● EXERCISE: Among the records below, find the line that has "A: The migration barrier is 0.99 eV."; from there, give the lines again exactly, and stop after the line that has "charge: 1, path: the easiest)?".

● Saved entries:
● ● ● ● ●
| Formula | Space group | Theory | RI (long-wavelength limit) |
|---|---|---|---|
| monoclinic Cs$_3$TlAc$_2$S$_6$ | C2/m, No. 12 | ML-r²SCAN+rVV10 shifted to the HSE06 gap | 2.24 |
| AcAgSSe | R-3m | ML-r²SCAN+rVV10 shifted to the HSE06 gap | 2.54 |
| YMnCrO5 | P21/c | ML-r²SCAN+U shifted to the HSE06 gap | 2.45 |
| monoclinic C$_{10}$H$_7$FN$_2$O$_2$ | P2$_1$, No. 4 | ML-r²SCAN+rVV10 shifted to the HSE06 gap | 1.80 |
| monoclinic Ag$_4$CdPb$_2$S$_7$ | Cc, No. 9 | ML-r²SCAN shifted to the HSE06 gap | 3.01 |
| orthorhombic Al$_{11}$Ga$_{21}$Sb$_6$P$_{26}$ | C222, No. 21 | ML-r²SCAN+rVV10 shifted to the HSE06 gap | 3.08 |
| Rb3H4I3F6 | Cm | ML-r²SCAN+rVV10 shifted to the HSE06 gap | 1.68 |
| triclinic RuPSe$_2$S | P$\bar{1}$, No. 2 | ML-r²SCAN+rVV10 shifted to the HSE06 gap | 3.10 |
| triclinic C$_{10}$H$_7$F$_3$N$_2$Si$_2$As | P$\bar{1}$, No. 2 | ML-r²SCAN+rVV10 shifted to the HSE06 gap | 1.96 |
| Cs2I3O8(IO3) | P63 | ML-r²SCAN shifted to the HSE06 gap | 1.93 |
| Ti10TlO16 | P21212 | ML-r²SCAN+U shifted to the HSE06 gap | 2.56 |
| triclinic SrBi$_2$(SeO$_3$)$_4$ | P$\bar{1}$, No. 2 | ML-r²SCAN shifted to the HSE06 gap | 1.99 |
{"compound": "K2AtBr", "space_group": "P3m1", "method": "ML-r2SCAN+rVV10 shifted to the HSE06 gap", "long-wavelength index of refraction": 1.72}
{"compound": "Fe2As2H34C29O10", "space_group": "I41md", "method": "ML-r2SCAN+rVV10 shifted to the HSE06 gap", "long-wavelength index of refraction": 1.71}
{"compound": "CdCs2Br3Cl", "space_group": "Immm", "method": "ML-r2SCAN+rVV10 shifted to the HSE06 gap", "long-wavelength index of refraction": 1.77}
{"compound": "LuYGd2Sb4O16", "space_group": "I-4m2", "method": "ML-r2SCAN shifted to the HSE06 gap", "long-wavelength index of refraction": 1.93}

Ni2V8O15 (nickel vanadium oxide) (space group No. 15), (1 1 -1) facet / ML-r²SCAN / tensile surface stress averaged over directions 0.38 N/m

Q: What does ML-r2SCAN on a learned potential's paths give for Ag interstitial migration in AgAuCa (Pnma, orthorhombic) (path: the easiest)?
A: The migration barrier is 0.16 eV.

Q: What does ML-HSE06 on a learned potential's paths give for Cl vacancy hopping in vacancy-ordered double perovskite NbCs<sub>2</sub>Cl<sub>6</sub> (ion charge: -1, path: the easiest)?
A: The migration barrier is 0.54 eV.

Q: What does ML-r2SCAN on a learned potential's paths give for Er vacancy hopping in ErS<sub>2</sub> (P4/nmm, tetragonal) (path: the easiest)?
A: The migration barrier is 1.58 eV.

Q: What does ML-r2SCAN on a learned potential's paths give for La migration by the vacancy mechanism in LaRhZn (Cmcm) (path: the easiest)?
A: The migration barrier is 0.99 eV.

Task: estimate the ML-r2SCAN on a learned potential's paths result for O vacancy hopping in TiCu<sub>2</sub>O<sub>4</sub> (Imma, orthorhombic) (path: the easiest).
Answer: migration barrier 0.62 eV

Q: What does ML-HSE06 on a learned potential's paths give for Mg vacancy hopping in Mg<sub>2</sub>O<sub>2</sub> (P6<sub>3</sub>/mmc, hexagonal) (ion charge: 1, path: the easiest)?
A: The migration barrier is 1.36 eV.

Q: What does ML-HSE06 on a learned potential's paths give for Ca vacancy hopping in CaSr<sub>2</sub>F<sub>6</sub> (I4/mmm, tetragonal) (ion charge: 2, path: the easiest)?
A: The migration barrier is 1.87 eV.

Task: estimate the ML-HSE06 on a learned potential's paths result for Ra interstitial migration in RaCN<sub>2</sub> (I-42d, tetragonal) (ion charge: 2, path: the easiest).
Answer: migration barrier 0.40 eV

Task: estimate the ML-r2SCAN+rVV10 on a learned potential's paths result for Cu interstitial migration in ScCuBaS<sub>2</sub>Se (Cmcm, orthorhombic) (ion charge: 1, path: the easiest).
Answer: migration barrier 0.42 eV

Task: estimate the ML-r2SCAN on a learned potential's paths result for Sc interstitial migration in ScLaNaSbO<sub>6</sub> (Pc, monoclinic) (ion charge: 1, path: the easiest).
Answer: migration barrier 1.58 eV

Task: estimate the ML-HSE06 on a learned potential's paths result for Al vacancy hopping in Al<sub>3</sub>SiGe<sub>3</sub>BiO<sub>14</sub> (Cc, monoclinic) (ion charge: 3, path: the easiest).
Answer: migration barrier 2.22 eV

Task: estimate the ML-r2SCAN on a learned potential's paths result for P vacancy hopping in Li<sub>6</sub>PS<sub>5</sub>At (Cc, monoclinic) (ion charge: 1, path: the easiest).
Answer: migration barrier 1.19 eV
Estimates from a network trained on simulations for possibly hypothetical materials:

[ML-r²SCAN] AuRh2Mg8 (C2/m, no. 12): imaginary part of the interband dielectric function at 2 eV = 16.1
[ML-r²SCAN] InAgCuY (F-43m, no. 216): imaginary part of the interband dielectric function at 2 eV = 18.5
[ML-r²SCAN] Au15Ag40Ni (P1, no. 1): imaginary part of the interband dielectric function at 2 eV = 3.13
[ML-r²SCAN] GaAuY4S (Cmcm, no. 63): imaginary part of the interband dielectric function at 2 eV = 15.5
[ML-r²SCAN] ZnAgBa4N2 (Amm2, no. 38): imaginary part of the interband dielectric function at 2 eV = 10.5
[ML-r²SCAN] Rh6IrGa3Hf4La (I4/mmm, no. 139): imaginary part of the interband dielectric function at 2 eV = 17.9
[ML-r²SCAN] AuTa4B2P (P-6m2, no. 187): imaginary part of the interband dielectric function at 2 eV = 18.0
[ML-r²SCAN] Co4Sn5 (P4/mmm): imaginary part of the interband dielectric function at 2 eV = 19.5
[ML-r²SCAN] Ni4Zn3La2Ge (P-4m2, no. 115): imaginary part of the interband dielectric function at 2 eV = 18.2
[ML-r²SCAN] In7Ag5Sr (Imm2, no. 44): imaginary part of the interband dielectric function at 2 eV = 22.3
[ML-r2SCAN+rVV10] La6Y3Te3Rh2Au4 (P3, no. 143): imaginary part of the interband dielectric function at 2 eV = 10.0
[ML-r2SCAN+rVV10] BiYAs2 (F-43m, no. 216): imaginary part of the interband dielectric function at 2 eV = 17.4
[ML-r²SCAN] Sr2Y3Ge7 (Cmmm, no. 65): imaginary part of the interband dielectric function at 2 eV = 16.9
[ML-r²SCAN] Au3Ir4In8Y6 (P1, no. 1): imaginary part of the interband dielectric function at 2 eV = 19.9
[ML-r²SCAN] YSb (Pm-3m): imaginary part of the interband dielectric function at 2 eV = 9.4
[ML-r²SCAN] Pt5CuSc4 (P4/mmm, no. 123): imaginary part of the interband dielectric function at 2 eV = 11.5
[ML-r²SCAN] Al2Zr6O (P-6m2, no. 187): imaginary part of the interband dielectric function at 2 eV = 21.5
[ML-r²SCAN] Sr7CaZn2Mo (C2/m): imaginary part of the interband dielectric function at 2 eV = 8.8
[ML-r²SCAN] TeAuAl (P-62m, no. 189): imaginary part of the interband dielectric function at 2 eV = 14.5
[ML-r2SCAN+rVV10] Ca2AuGe (R3m): imaginary part of the interband dielectric function at 2 eV = 9.3
[ML-r²SCAN] Au5Y6 (Immm, no. 71): imaginary part of the interband dielectric function at 2 eV = 7.1
[ML-r²SCAN] Ni2ZrSi3 (I4/mmm, no. 139): imaginary part of the interband dielectric function at 2 eV = 20.2
[ML-r²SCAN] NiPt5 (P-62m, no. 189): imaginary part of the interband dielectric function at 2 eV = 21.1
[ML-r²SCAN] Nb7Ti3B20 (Pmmm, no. 47): imaginary part of the interband dielectric function at 2 eV = 18.1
● ● ● ● ●
● YOUR SOLUTION:
A: The migration barrier is 0.99 eV.

Task: estimate the ML-r2SCAN on a learned potential's paths result for O vacancy hopping in TiCu<sub>2</sub>O<sub>4</sub> (Imma, orthorhombic) (path: the easiest).
Answer: migration barrier 0.62 eV

Q: What does ML-HSE06 on a learned potential's paths give for Mg vacancy hopping in Mg<sub>2</sub>O<sub>2</sub> (P6<sub>3</sub>/mmc, hexagonal) (ion charge: 1, path: the easiest)?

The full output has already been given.